Directions -
Quote exactly, and only, the lines of the material below from the line with "hexagonal Bi (elemental" through the line with "SiBaCaAlON glass (32.07".

Study material -
════

Approximate values from a learned model (not calculations).

compound	space group	case	theory	remark	result
SrZn3(CO3)4	R32	-	ML-hybrid DFT (HSE06)	-	predicted Eg 6.03 eV
c-BN(110) with a cubic SrO(100) overlayer	-	-	ML-r²SCAN+rVV10 with HSE06 band edges	-	VBO (SrO relative to BN) 0.76 eV
tetragonal Y3HfIn4Sn3Rh2	P4/nmm	-	ML-DFT (r2SCAN)	-	plasma frequency 3.26 eV
hexagonal Bi (elemental bismuth)	P63/mmc	single copper impurity atom	ML-DFT (r2SCAN)	-	ΔH_sol (elemental solute reference) 1.44 eV
orthorhombic Zr2Zn3In3	Immm	-	ML-DFT (r2SCAN)	-	predicted Eg 0.00 eV
zinc-blende ZnTe(110) with an InSe(0001) [P-6m2] overlayer	-	-	ML-r²SCAN+rVV10 with HSE06 band edges	-	VBO (InSe relative to ZnTe) -0.29 eV
(001) monoclinic Mg7SCl12 surface	C2	from the bulk band edges	ML-hybrid DFT (HSE06)	-	valence band maximum below the vacuum level 8.35 eV
AuGa–H-terminated diamond(001) interface	-	-	ML-r²SCAN with HSE06 band edges	this method failed a lab check	n-type SBH 4.91 eV
orthorhombic ordered Ba0.5Sr1.5In	Pmc21	paired In-on-Ba and Ba-on-In antisites, charge: 0	ML-DFT (r2SCAN)	-	E_f (close antisite pair) 1.36 eV
Cu2CdSiTeSe3	Cm	Li on Cd's site	ML-DD-RSH-CAM	further charges may be stable	(0/-) CTL above the VBM 0.06 eV
film of fcc Cu(100) on cubic SrO(100), coincidence cell 2	-	-	ML-r²SCAN+rVV10	this method failed a lab check	interface separation energy 0.87 J/m^2
SiBaCaAlON glass (32.07 at.% Si, 4.06 at.% Ba, 3.65 at.% Ca, 0.81 at.% Al, 32.08 at.% O and 27.33 at.% N)	-	-	ML-DFT (r2SCAN)	a learned potential made the glass	static relative permittivity 8.3
Zr-Ta-O glass (cation ratio Zr:Ta = 56:44)	-	-	ML-r²SCAN+rVV10	a learned potential made the glass	Young's modulus E 118 GPa
(031) orthorhombic Be3TeSe2 surface	Imm2	-	ML-DFT (r2SCAN)	-	surface formation energy 0.54 J/m^2
monoclinic Ba2ZrTe4	P21/m	-	ML-r²SCAN+rVV10	-	predicted Eg 1.69 eV
cubic ordered Hg0.125Cd0.875Te	F-43m	point defect Sb_Te	ML-hybrid DFT (HSE06)	further charges may be stable	(0/-) CTL above the VBM 0.29 eV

Estimates, from a fitted model

Nb2CSe (ML-estimated Young's modulus: 177 GPa)

ZrNiGa intermetallic (ML-estimated Young's modulus: 225 GPa)

iron palladium oxide (FePdO) (ML-estimated Young's modulus: 103 GPa)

Learned estimates of DFT results for materials that may not exist (not first-principles results)

Q: What does ML-r2SCAN meta-GGA give for Ac$_{6}$Te$_{6}$Pd$_{3}$Se$_{11}$ [No. 63]?
A: The width of the photon-energy range with hyperbolic dispersion is 1.088 eV.

Task: estimate the ML-r2SCAN meta-GGA result for intermetallic Sr$_{2}$LaPd$_{3}$Sn$_{4}$ [No. 115].
Answer: width of the photon-energy range with hyperbolic dispersion 0.000 eV

Task: estimate the ML-r2SCAN meta-GGA result for GaAg5 [Cmmm].
Answer: width of the photon-energy range with hyperbolic dispersion 0.000 eV

Q: What does ML-r2SCAN meta-GGA give for intermetallic SrMgPt$_{2}$Sn [No. 119]?
A: The width of the photon-energy range with hyperbolic dispersion is 0.000 eV.

Q: What does ML-r2SCAN meta-GGA give for intermetallic MnAu [No. 63]?
A: The width of the photon-energy range with hyperbolic dispersion is 0.000 eV.

Q: What does ML-r2SCAN meta-GGA give for Sr$_{2}$ScPd$_{4}$Ge$_{3}$ (strontium scandium palladium germanide) [No. 115]?
A: The width of the photon-energy range with hyperbolic dispersion is 0.000 eV.

Task: estimate the ML-r2SCAN meta-GGA result for intermetallic CaYRhCd [No. 129].
Answer: width of the photon-energy range with hyperbolic dispersion 0.000 eV

Task: estimate the ML-r2SCAN meta-GGA result for Ta8Pt [I4/mmm].
Answer: width of the photon-energy range with hyperbolic dispersion 0.000 eV

Q: What does ML-r2SCAN meta-GGA give for intermetallic SrAl$_{2}$Zn$_{2}$In$_{11}$ [No. 47]?
A: The width of the photon-energy range with hyperbolic dispersion is 0.000 eV.

Q: What does ML-r2SCAN meta-GGA give for AgIn12Ga6 [R-3]?
A: The width of the photon-energy range with hyperbolic dispersion is 0.000 eV.

Task: estimate the ML-r2SCAN meta-GGA result for Mg$_{10}$SnGe$_{4}$Au$_{10}$ [No. 8].
Answer: width of the photon-energy range with hyperbolic dispersion 0.000 eV

Task: estimate the ML-r2SCAN meta-GGA result for Y3Mg14Zn2Pd13Pt6 [R-3].
Answer: width of the photon-energy range with hyperbolic dispersion 0.000 eV

Task: estimate the ML-r2SCAN meta-GGA result for intermetallic Co$_{12}$OsPd$_{7}$ [No. 123].
Answer: width of the photon-energy range with hyperbolic dispersion 0.000 eV

Q: What does ML-r2SCAN meta-GGA give for Pr$_{2}$BiN (praseodymium bismuth nitride) [No. 129]?
A: The width of the photon-energy range with hyperbolic dispersion is 0.000 eV.

Q: What does ML-r2SCAN meta-GGA give for TaO (tantalum oxide) [No. 25]?
A: The width of the photon-energy range with hyperbolic dispersion is 0.036 eV.

Task: estimate the ML-r2SCAN meta-GGA result for intermetallic Ba$_{3}$Au$_{4}$Al$_{4}$ [No. 71].
Answer: width of the photon-energy range with hyperbolic dispersion 0.000 eV

Task: estimate the ML-r2SCAN meta-GGA result for Ti$_{2}$NbVW$_{2}$Zn [No. 107].
Answer: width of the photon-energy range with hyperbolic dispersion 0.000 eV

Task: estimate the ML-r2SCAN meta-GGA result for intermetallic Y$_{5}$NiCu$_{4}$ [No. 123].
Answer: width of the photon-energy range with hyperbolic dispersion 0.000 eV

Task: estimate the ML-r2SCAN meta-GGA result for WCrMnAl [P4/nmm].
Answer: width of the photon-energy range with hyperbolic dispersion 0.000 eV

Task: estimate the ML-r2SCAN meta-GGA result for intermetallic Ba$_{2}$Cu$_{3}$Sr$_{5}$ [No. 72].
Answer: width of the photon-energy range with hyperbolic dispersion 0.000 eV

Task: estimate the ML-r2SCAN meta-GGA result for BaLaPtGa [Amm2].
Answer: width of the photon-energy range with hyperbolic dispersion 0.000 eV

Q: What does ML-r2SCAN meta-GGA give for intermetallic SrPt$_{4}$ [No. 71]?
A: The width of the photon-energy range with hyperbolic dispersion is 0.000 eV.

Q: What does ML-r2SCAN meta-GGA give for Sr2Se4ZnGa3 [P-4m2]?
A: The width of the photon-energy range with hyperbolic dispersion is 0.426 eV.

Task: estimate the ML-r2SCAN meta-GGA result for intermetallic Sr$_{2}$Pd$_{4}$Sn$_{3}$Au [No. 115].
Answer: width of the photon-energy range with hyperbolic dispersion 0.000 eV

# ML estimates for materials that may not exist (not first-principles results)

Within ML-r2SCAN+rVV10, amorphous Al81Si10Co9 oxynitride with 21% N (remark: a learned potential made the glass) is found to have an energy of formation ΔEf of -2.67 eV per atom.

# Neural-network predictions for materials that may not exist (not calculations)

With ML-r²SCAN, we obtain for Sc2ZrIn (P4/mmm) a plasma frequency of 3.1 eV. With ML-r2SCAN+rVV10, we obtain for a MoS2(0001) (P63/mmc)/MgRh2O4(110) (Fd-3m) junction (remark: this method failed a lab check) a work of interfacial separation of 0.7 J/m².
# Predictions of a model fitted to DFT for possibly hypothetical materials (not simulated directly)

Formula; Space group; System; Functional; Remark; Result
monolayer α-In2Se3 (octahedral In down) on RuO2(110); -; -; ML-r2SCAN+rVV10; -; unrelaxed work of separation 0.48 J/m²
Cr1 Mg1 O6 Se1; P312; -; ML-r²SCAN; without LO-TO splitting; highest zone-center phonon frequency 735 cm-1
Na4TlIn3O8; P63; -; ML-r²SCAN; -; bulk modulus 96 GPa
Hf2 Pb3 S7; Pnma; -; ML-r2SCAN and r2SCAN+rVV10; -; static dielectric constant 44.2
Ca2 Mn1 O6 Zr1; P21/c; -; ML-r2SCAN+U and HSE06; -; static dielectric constant 25.4
Te1 Zr2; P63/mmc; (0001) slab; ML-r²SCAN; -; work function 4.70 eV
CsScSe2; C2/m; (001) surface; ML-r2SCAN+rVV10; -; surface energy 0.36 J/m2
ML BiOBr/As (0001); -; -; ML-r2SCAN+rVV10 with HSE06 band edges; this method failed a lab check; electron barrier -0.14 eV
ordered BaTe0.5Se2.5; Cmm2; -; ML-HSE06+D3; -; predicted band gap 1.17 eV
La2AuSb; Cmcm; -; ML-r2SCAN+rVV10; without LO-TO splitting; highest zone-center phonon frequency 138 cm-1
La7Zr10Ni7As25; Imm2; -; ML-r²SCAN; -; formation energy -1.15 eV/atom
amorphous Ga71Ta29 oxide; -; -; ML-r²SCAN; a learned potential made the glass; formation energy -2.51 eV/atom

| Crystal | Method | Remark | n-type Schottky barrier [eV] |
|---|---|---|---|
| HfS₂ monolayer contacted by Co (101̄0) | ML-r²SCAN+rVV10 with HSE06 band edges | this method failed a lab check | 0.37 |
| ZrSe₂ monolayer contacted by Pt₃Sn (111) | ML-r²SCAN+rVV10 with HSE06 band edges | this method failed a lab check | 0.33 |
| WS₂ monolayer contacted by NbSe₂ | ML-r²SCAN+rVV10 with HSE06 band edges | this method failed a lab check | 1.75 |
| ZrNCl monolayer contacted by Ag (111) | ML-r²SCAN+rVV10 with HSE06 band edges | this method failed a lab check | 0.12 |
| MoSi₂N₄ monolayer contacted by Sb (0001) | ML-r²SCAN+rVV10 with HSE06 band edges | this method failed a lab check | 0.59 |
| monolayer HfS2 on Ru(11-20) | ML-r²SCAN+rVV10 with HSE06 band edges | this method failed a lab check | 0.63 |
| monolayer ZrS3 on Cu(110) | ML-r²SCAN+rVV10 with HSE06 band edges | this method failed a lab check | 0.22 |
| GaTe monolayer contacted by NiTe₂ | ML-r²SCAN+rVV10 with HSE06 band edges | this method failed a lab check | 0.92 |
| monolayer arsenene on Au(110) | ML-r²SCAN+rVV10 with HSE06 band edges | this method failed a lab check | 0.65 |
| GaSe monolayer contacted by Os (0001) | ML-r²SCAN+rVV10 with HSE06 band edges | this method failed a lab check | 0.87 |
| BiOI monolayer contacted by 1T-TaSe₂ | ML-r²SCAN+rVV10 with HSE06 band edges | this method failed a lab check | 0.20 |
| monolayer WSi2N4 on Nb2CS2 | ML-r²SCAN+rVV10 with HSE06 band edges | this method failed a lab check | 2.37 |
| BiOCl monolayer contacted by Ir (100) | ML-r²SCAN+rVV10 with HSE06 band edges | this method failed a lab check | -0.01 |
| monolayer ZrSe3 on Sb(0001) | ML-r²SCAN+rVV10 with HSE06 band edges | this method failed a lab check | 0.40 |
| monolayer HfSe2 on Ir(111) | ML-r²SCAN+rVV10 with HSE06 band edges | this method failed a lab check | 0.43 |
| PbI₂ monolayer contacted by 1T-TaSe₂ | ML-r²SCAN+rVV10 with HSE06 band edges | this method failed a lab check | 0.73 |
| α-In₂Se₃ monolayer (octahedral In down) contacted by VSe₂ | ML-r²SCAN+rVV10 with HSE06 band edges | this method failed a lab check | -0.03 |
| MoSSe monolayer (Se side down) contacted by Mg (101̄0) | ML-r²SCAN+rVV10 with HSE06 band edges | this method failed a lab check | 0.55 |
| WSSe monolayer (Se side down) contacted by RuAl (110) | ML-r²SCAN+rVV10 with HSE06 band edges | this method failed a lab check | 1.00 |
| ZrS₃ monolayer contacted by ZrTe₂ | ML-r²SCAN+rVV10 with HSE06 band edges | this method failed a lab check | 0.36 |
| Bi₂Te₃ monolayer contacted by In (001) | ML-r²SCAN+rVV10 with HSE06 band edges | this method failed a lab check | -0.75 |
| monolayer PtTe2 on HfN(100) | ML-r²SCAN+rVV10 with HSE06 band edges | this method failed a lab check | 0.69 |
| BiOBr monolayer contacted by Bi (011̄2) | ML-r²SCAN+rVV10 with HSE06 band edges | this method failed a lab check | -0.34 |
| WSi₂N₄ monolayer contacted by TiSe₂ | ML-r²SCAN+rVV10 with HSE06 band edges | this method failed a lab check | 2.32 |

════

Reply to the task -
hexagonal Bi (elemental bismuth)	P63/mmc	single copper impurity atom	ML-DFT (r2SCAN)	-	ΔH_sol (elemental solute reference) 1.44 eV
orthorhombic Zr2Zn3In3	Immm	-	ML-DFT (r2SCAN)	-	predicted Eg 0.00 eV
zinc-blende ZnTe(110) with an InSe(0001) [P-6m2] overlayer	-	-	ML-r²SCAN+rVV10 with HSE06 band edges	-	VBO (InSe relative to ZnTe) -0.29 eV
(001) monoclinic Mg7SCl12 surface	C2	from the bulk band edges	ML-hybrid DFT (HSE06)	-	valence band maximum below the vacuum level 8.35 eV
AuGa–H-terminated diamond(001) interface	-	-	ML-r²SCAN with HSE06 band edges	this method failed a lab check	n-type SBH 4.91 eV
orthorhombic ordered Ba0.5Sr1.5In	Pmc21	paired In-on-Ba and Ba-on-In antisites, charge: 0	ML-DFT (r2SCAN)	-	E_f (close antisite pair) 1.36 eV
Cu2CdSiTeSe3	Cm	Li on Cd's site	ML-DD-RSH-CAM	further charges may be stable	(0/-) CTL above the VBM 0.06 eV
film of fcc Cu(100) on cubic SrO(100), coincidence cell 2	-	-	ML-r²SCAN+rVV10	this method failed a lab check	interface separation energy 0.87 J/m^2
SiBaCaAlON glass (32.07 at.% Si, 4.06 at.% Ba, 3.65 at.% Ca, 0.81 at.% Al, 32.08 at.% O and 27.33 at.% N)	-	-	ML-DFT (r2SCAN)	a learned potential made the glass	static relative permittivity 8.3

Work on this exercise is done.